◆ What the task requires:
Transcribe only the lines between the first line of the records and the line containing "CaAl3P3 (R3m), relaxed", inclusive, exactly as written.

Data extracted from a collection:
____________

Relaxed crystal structures

CaAl5P3 (R3m), relaxed in r2SCAN:
{"group": "R3m", "cell": {"a": 3.792, "c": 47.599}, "sites": [["Ca", "3a", 0, 0, 0], ["Al", "3a", 0, 0, 0.1496], ["Al", "3a", 0, 0, 0.2041], ["Al", "3a", 0, 0, 0.3943], ["Al", "3a", 0, 0, 0.4484], ["Al", "3a", 0, 0, 0.6049], ["P", "3a", 0, 0, 0.2922], ["P", "3a", 0, 0, 0.5561], ["P", "3a", 0, 0, 0.7058]]}

CaAl5P3 (Pm), relaxed in r2SCAN:
{"group": "Pm", "cell": {"a": 6.628, "b": 3.878, "c": 13.895, "beta": 91.14}, "sites": [["Ca", "1a", 0, 0, 0], ["Ca", "1b", 0.4962, 0.5, -0.0031], ["P", "1b", 0.1701, 0.5, 0.134], ["P", "1a", 0.668, 0, 0.1256], ["Al", "1a", 0.3424, 0, 0.2054], ["Al", "1b", 0.8345, 0.5, 0.2064], ["Al", "1a", 0.4273, 0, 0.3909], ["Al", "1a", 0.992, 0, 0.3456], ["Al", "1b", 0.7379, 0.5, 0.3939], ["Al", "1b", 0.1627, 0.5, 0.4361], ["Al", "1b", 0.491, 0.5, 0.5526], ["Al", "1a", 0.9576, 0, 0.5487], ["P", "1a", 0.6416, 0, 0.6245], ["P", "1b", 0.1419, 0.5, 0.6164], ["Al", "1a", 0.6596, 0, 0.7913], ["Al", "1b", 0.1556, 0.5, 0.7863], ["P", "1b", 0.8289, 0.5, 0.8571], ["P", "1a", 0.3229, 0, 0.8535]]}

CaAl3P3 (R3m), relaxed in r2SCAN:
{"group": "R3m", "cell": {"a": 3.851, "c": 34.631}, "sites": [["Ca", "3a", 0, 0, 0], ["P", "3a", 0, 0, 0.3862], ["Al", "3a", 0, 0, 0.7493], ["Al", "3a", 0, 0, 0.8241], ["P", "3a", 0, 0, 0.1821], ["Al", "3a", 0, 0, 0.2493], ["P", "3a", 0, 0, 0.6099]]}

CaAl5P3 (P21/m), relaxed in r2SCAN:
{"group": "P2_1/m", "cell": {"a": 6.629, "b": 3.861, "c": 57.388, "beta": 93.14}, "sites": [["Al", "2e", 0.2616, 0.25, 0.0225], ["Al", "2e", 0.7616, 0.75, 0.0225], ["P", "2e", 0.6038, 0.25, 0.0398], ["P", "2e", 0.1038, 0.75, 0.0398], ["Ca", "2e", 0.9531, 0.25, 0.0728], ["Ca", "2e", 0.4531, 0.75, 0.0728], ["P", "2e", 0.3025, 0.25, 0.106], ["P", "2e", 0.8025, 0.75, 0.106], ["Al", "2e", 0.6447, 0.25, 0.1233], ["Al", "2e", 0.1446, 0.75, 0.1233], ["Al", "2e", 0.6678, 0.25, 0.1682], ["Al", "2e", 0.1679, 0.75, 0.1682], ["P", "2e", 0.0099, 0.25, 0.1855], ["P", "2e", 0.51, 0.75, 0.1855], ["Ca", "2e", 0.3592, 0.25, 0.218], ["Ca", "2e", 0.8594, 0.75, 0.218], ["P", "2e", 0.7083, 0.25, 0.2518], ["P", "2e", 0.2099, 0.75, 0.252], ["Al", "2e", 0.0497, 0.25, 0.2678], ["Al", "2e", 0.5519, 0.75, 0.2682], ["P", "2e", 0.0683, 0.25, 0.3084], ["P", "2e", 0.573, 0.75, 0.3089], ["Al", "2e", 0.4086, 0.25, 0.3226], ["Al", "2e", 0.9155, 0.75, 0.3237], ["P", "2e", 0.4265, 0.25, 0.3632], ["P", "2e", 0.9406, 0.75, 0.3648], ["Al", "2e", 0.7675, 0.25, 0.3769], ["Al", "2e", 0.2847, 0.75, 0.3803], ["Al", "2e", 0.7195, 0.25, 0.4206], ["Al", "2e", 0.4002, 0.75, 0.4264], ["Al", "2e", 0.1068, 0.25, 0.4396], ["Al", "2e", 0.8261, 0.75, 0.4514], ["Al", "2e", 0.5252, 0.25, 0.4608], ["Al", "2e", 0.2355, 0.75, 0.4717], ["Al", "2e", 0.9442, 0.25, 0.484], ["Al", "2e", 0.6486, 0.75, 0.4942]]}

CaAl5P3 (Pm), relaxed in r2SCAN:
{"group": "Pm", "cell": {"a": 6.672, "b": 4.067, "c": 14.236, "beta": 89.42}, "sites": [["Ca", "1b", 0.46, 0.5, 0], ["Al", "1a", 0.1344, 0, 0.0038], ["Al", "1b", 0.921, 0.5, 0.0006], ["Al", "1a", 0.2853, 0, 0.176], ["Al", "1b", 0.7923, 0.5, 0.1734], ["P", "1a", 0.6242, 0, 0.2347], ["P", "1b", 0.1311, 0.5, 0.2353], ["Al", "1a", 0.7828, 0, 0.3926], ["Al", "1b", 0.9963, 0.5, 0.3929], ["Ca", "1b", 0.4564, 0.5, 0.3848], ["Al", "1a", 0.6251, 0, 0.5619], ["Al", "1b", 0.1148, 0.5, 0.5653], ["P", "1a", 0.9584, 0, 0.6242], ["P", "1b", 0.4574, 0.5, 0.6148], ["Al", "1a", 0.9492, 0, 0.7895], ["Al", "1b", 0.4509, 0.5, 0.7795], ["P", "1a", 0.2944, 0, 0.8453], ["P", "1b", 0.7848, 0.5, 0.8427]]}

CaAl5P3 (Pm), relaxed in r2SCAN:
{"group": "Pm", "cell": {"a": 6.629, "b": 3.859, "c": 57.437, "beta": 93.16}, "sites": [["Al", "1a", 0.7153, 0, 0.6197], ["Al", "1b", 0.232, 0.5, 0.623], ["P", "1a", 0.0605, 0, 0.6378], ["P", "1b", 0.5743, 0.5, 0.6395], ["Ca", "1a", 0.4179, 0, 0.6715], ["Ca", "1b", 0.9184, 0.5, 0.672], ["P", "1a", 0.7672, 0, 0.7051], ["P", "1b", 0.2678, 0.5, 0.7048], ["Al", "1a", 0.1098, 0, 0.7221], ["Al", "1b", 0.6095, 0.5, 0.7222], ["Al", "1a", 0.1332, 0, 0.7671], ["Al", "1b", 0.6324, 0.5, 0.7671], ["P", "1a", 0.475, 0, 0.7846], ["P", "1b", 0.9751, 0.5, 0.7845], ["Ca", "1a", 0.8245, 0, 0.8174], ["Ca", "1b", 0.3243, 0.5, 0.8175], ["P", "1a", 0.1738, 0, 0.8506], ["P", "1b", 0.6739, 0.5, 0.8506], ["Al", "1a", 0.5161, 0, 0.8679], ["Al", "1b", 0.016, 0.5, 0.8679], ["Al", "1a", 0.5393, 0, 0.9128], ["Al", "1b", 0.0392, 0.5, 0.9128], ["P", "1a", 0.8815, 0, 0.9303], ["P", "1b", 0.3815, 0.5, 0.9303], ["Ca", "1a", 0.2308, 0, 0.9631], ["Ca", "1b", 0.7308, 0.5, 0.9631], ["P", "1a", 0.5803, 0, 0.9964], ["P", "1b", 0.0803, 0.5, 0.9964], ["Al", "1a", 0.9225, 0, 0.0136], ["Al", "1b", 0.4225, 0.5, 0.0136], ["Al", "1a", 0.9457, 0, 0.0585], ["Al", "1b", 0.4457, 0.5, 0.0585], ["P", "1a", 0.2878, 0, 0.0758], ["P", "1b", 0.7879, 0.5, 0.0758], ["Ca", "1a", 0.6372, 0, 0.1082], ["Ca", "1b", 0.1372, 0.5, 0.1082], ["P", "1a", 0.9871, 0, 0.1422], ["P", "1b", 0.4872, 0.5, 0.1422], ["Al", "1a", 0.3285, 0, 0.1579], ["Al", "1b", 0.8287, 0.5, 0.1579], ["P", "1a", 0.3481, 0, 0.1987], ["P", "1b", 0.8486, 0.5, 0.1987], ["Al", "1a", 0.6892, 0, 0.2129], ["Al", "1b", 0.1899, 0.5, 0.213], ["P", "1a", 0.7086, 0, 0.2539], ["P", "1b", 0.2101, 0.5, 0.2541], ["Al", "1a", 0.0494, 0, 0.2682], ["Al", "1b", 0.5517, 0.5, 0.2685], ["P", "1a", 0.0682, 0, 0.3091], ["P", "1b", 0.5727, 0.5, 0.3096], ["Al", "1a", 0.4084, 0, 0.3232], ["Al", "1b", 0.9151, 0.5, 0.3242], ["P", "1a", 0.4266, 0, 0.364], ["P", "1b", 0.9403, 0.5, 0.3656], ["Al", "1a", 0.7676, 0, 0.3775], ["Al", "1b", 0.284, 0.5, 0.3807], ["Al", "1a", 0.721, 0, 0.4213], ["Al", "1b", 0.4012, 0.5, 0.427], ["Al", "1a", 0.1096, 0, 0.4402], ["Al", "1b", 0.8291, 0.5, 0.4521], ["Al", "1a", 0.5284, 0, 0.4615], ["Al", "1b", 0.2389, 0.5, 0.4724], ["Al", "1a", 0.9481, 0, 0.4847], ["Al", "1b", 0.6527, 0.5, 0.4949], ["Al", "1a", 0.3556, 0, 0.5065], ["Al", "1b", 0.0594, 0.5, 0.5167], ["Al", "1a", 0.7683, 0, 0.529], ["Al", "1b", 0.4792, 0.5, 0.5397], ["Al", "1a", 0.1765, 0, 0.5492], ["Al", "1b", 0.8953, 0.5, 0.5611], ["Al", "1a", 0.602, 0, 0.5741], ["Al", "1b", 0.2837, 0.5, 0.5797]]}

CaAl5P3 (P21/m), relaxed in r2SCAN:
{"group": "P2_1/m", "cell": {"a": 6.625, "b": 3.868, "c": 56.308, "beta": 90.69}, "sites": [["Al", "2e", 0.2535, 0.25, 0.0229], ["Al", "2e", 0.7535, 0.75, 0.0229], ["P", "2e", 0.5895, 0.25, 0.0405], ["P", "2e", 0.0895, 0.75, 0.0405], ["Ca", "2e", 0.9268, 0.25, 0.0741], ["Ca", "2e", 0.4267, 0.75, 0.0741], ["P", "2e", 0.264, 0.25, 0.1078], ["P", "2e", 0.764, 0.75, 0.1078], ["Al", "2e", 0.6001, 0.25, 0.1254], ["Al", "2e", 0.1, 0.75, 0.1254], ["Al", "2e", 0.6071, 0.25, 0.1711], ["Al", "2e", 0.1069, 0.75, 0.1711], ["P", "2e", -0.0572, 0.25, 0.1887], ["P", "2e", 0.4431, 0.75, 0.1887], ["Ca", "2e", 0.2806, 0.25, 0.2216], ["Ca", "2e", 0.7802, 0.75, 0.2218], ["P", "2e", 0.617, 0.25, 0.2564], ["P", "2e", 0.1185, 0.75, 0.2562], ["Al", "2e", -0.0462, 0.25, 0.2722], ["Al", "2e", 0.4536, 0.75, 0.2727], ["P", "2e", -0.0416, 0.25, 0.3136], ["P", "2e", 0.4581, 0.75, 0.3143], ["Al", "2e", 0.2924, 0.25, 0.3287], ["Al", "2e", 0.7963, 0.75, 0.3282], ["P", "2e", 0.2927, 0.25, 0.3705], ["P", "2e", 0.8067, 0.75, 0.3705], ["Al", "2e", 0.6291, 0.25, 0.3847], ["Al", "2e", 0.1437, 0.75, 0.388], ["Al", "2e", 0.7492, 0.75, 0.4198], ["Al", "2e", 0.4659, 0.25, 0.4286], ["Al", "2e", 0.1478, 0.75, 0.4358], ["Al", "2e", 0.854, 0.25, 0.4512], ["Al", "2e", 0.5476, 0.75, 0.4622], ["Al", "2e", 0.2434, 0.25, 0.4707], ["Al", "2e", 0.9496, 0.75, 0.4835], ["Al", "2e", 0.6548, 0.25, 0.4954]]}

CaAl3P3 (P63mc), relaxed in r2SCAN:
{"group": "P6_3mc", "cell": {"a": 3.847, "c": 23.112}, "sites": [["Ca", "2b", "1/3", "2/3", 0], ["P", "2a", 0, 0, 0.0793], ["Al", "2b", "1/3", "2/3", 0.624], ["Al", "2b", "1/3", "2/3", 0.7364], ["P", "2a", 0, 0, 0.2734], ["Al", "2a", 0, 0, 0.3739], ["P", "2b", "1/3", "2/3", 0.415]]}

CaAl5P3 (P21/m), relaxed in r2SCAN:
{"group": "P2_1/m", "cell": {"a": 6.628, "b": 3.853, "c": 29.249, "beta": 89.18}, "sites": [["Al", "2e", 0.2472, 0.25, 0.0443], ["Al", "2e", 0.7487, 0.75, 0.0438], ["P", "2e", 0.5804, 0.25, 0.0776], ["P", "2e", 0.0789, 0.75, 0.0782], ["Ca", "2e", 0.908, 0.25, 0.1426], ["Ca", "2e", 0.4106, 0.75, 0.1415], ["P", "2e", 0.2419, 0.25, 0.2068], ["P", "2e", 0.7356, 0.75, 0.209], ["Al", "2e", 0.5683, 0.25, 0.2424], ["Al", "2e", 0.0726, 0.75, 0.2385], ["P", "2e", 0.5627, 0.25, 0.3225], ["P", "2e", 0.0713, 0.75, 0.3171], ["Al", "2e", 0.9041, 0.25, 0.3453], ["Al", "2e", 0.3937, 0.75, 0.3528], ["Al", "2e", 0.9489, 0.25, 0.4322], ["Al", "2e", 0.2864, 0.75, 0.4404], ["Al", "2e", 0.5642, 0.25, 0.4693], ["Al", "2e", 0.8377, 0.75, 0.4931]]}

CaAl5P3 (P21/c), relaxed in r2SCAN:
{"group": "P2_1/c", "cell": {"a": 58.009, "b": 3.84, "c": 6.583, "beta": 90.7}, "sites": [["Ca", "4e", 0.0722, 0, 0.1768], ["Ca", "4e", 0.2163, 0.0007, 0.1923], ["Al", "4e", 0.0222, 0, 0.5035], ["Al", "4e", 0.1223, 0, 0.8503], ["Al", "4e", 0.1669, 0.0001, 0.8551], ["Al", "4e", 0.266, 0.0026, 0.5295], ["Al", "4e", 0.3207, 0.5106, 0.7003], ["Al", "4e", 0.3758, 0.0283, 0.8749], ["Al", "4e", 0.4191, 0.2338, 0.8828], ["Al", "4e", 0.4408, 0.7518, 0.6316], ["Al", "4e", 0.4653, 0.2463, 0.8791], ["Al", "4e", 0.4877, 0.7524, 0.6277], ["P", "4e", 0.0395, 0, 0.8394], ["P", "4e", 0.105, 0.5, 0.0142], ["P", "4e", 0.1841, 0.5002, 0.0227], ["P", "4e", 0.2499, 0.5021, 0.3622], ["P", "4e", 0.3061, 0.0086, 0.5332], ["P", "4e", 0.361, 0.525, 0.7062]]}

____________

◆ Solution:
Relaxed crystal structures

CaAl5P3 (R3m), relaxed in r2SCAN:
{"group": "R3m", "cell": {"a": 3.792, "c": 47.599}, "sites": [["Ca", "3a", 0, 0, 0], ["Al", "3a", 0, 0, 0.1496], ["Al", "3a", 0, 0, 0.2041], ["Al", "3a", 0, 0, 0.3943], ["Al", "3a", 0, 0, 0.4484], ["Al", "3a", 0, 0, 0.6049], ["P", "3a", 0, 0, 0.2922], ["P", "3a", 0, 0, 0.5561], ["P", "3a", 0, 0, 0.7058]]}

CaAl5P3 (Pm), relaxed in r2SCAN:
{"group": "Pm", "cell": {"a": 6.628, "b": 3.878, "c": 13.895, "beta": 91.14}, "sites": [["Ca", "1a", 0, 0, 0], ["Ca", "1b", 0.4962, 0.5, -0.0031], ["P", "1b", 0.1701, 0.5, 0.134], ["P", "1a", 0.668, 0, 0.1256], ["Al", "1a", 0.3424, 0, 0.2054], ["Al", "1b", 0.8345, 0.5, 0.2064], ["Al", "1a", 0.4273, 0, 0.3909], ["Al", "1a", 0.992, 0, 0.3456], ["Al", "1b", 0.7379, 0.5, 0.3939], ["Al", "1b", 0.1627, 0.5, 0.4361], ["Al", "1b", 0.491, 0.5, 0.5526], ["Al", "1a", 0.9576, 0, 0.5487], ["P", "1a", 0.6416, 0, 0.6245], ["P", "1b", 0.1419, 0.5, 0.6164], ["Al", "1a", 0.6596, 0, 0.7913], ["Al", "1b", 0.1556, 0.5, 0.7863], ["P", "1b", 0.8289, 0.5, 0.8571], ["P", "1a", 0.3229, 0, 0.8535]]}

CaAl3P3 (R3m), relaxed in r2SCAN:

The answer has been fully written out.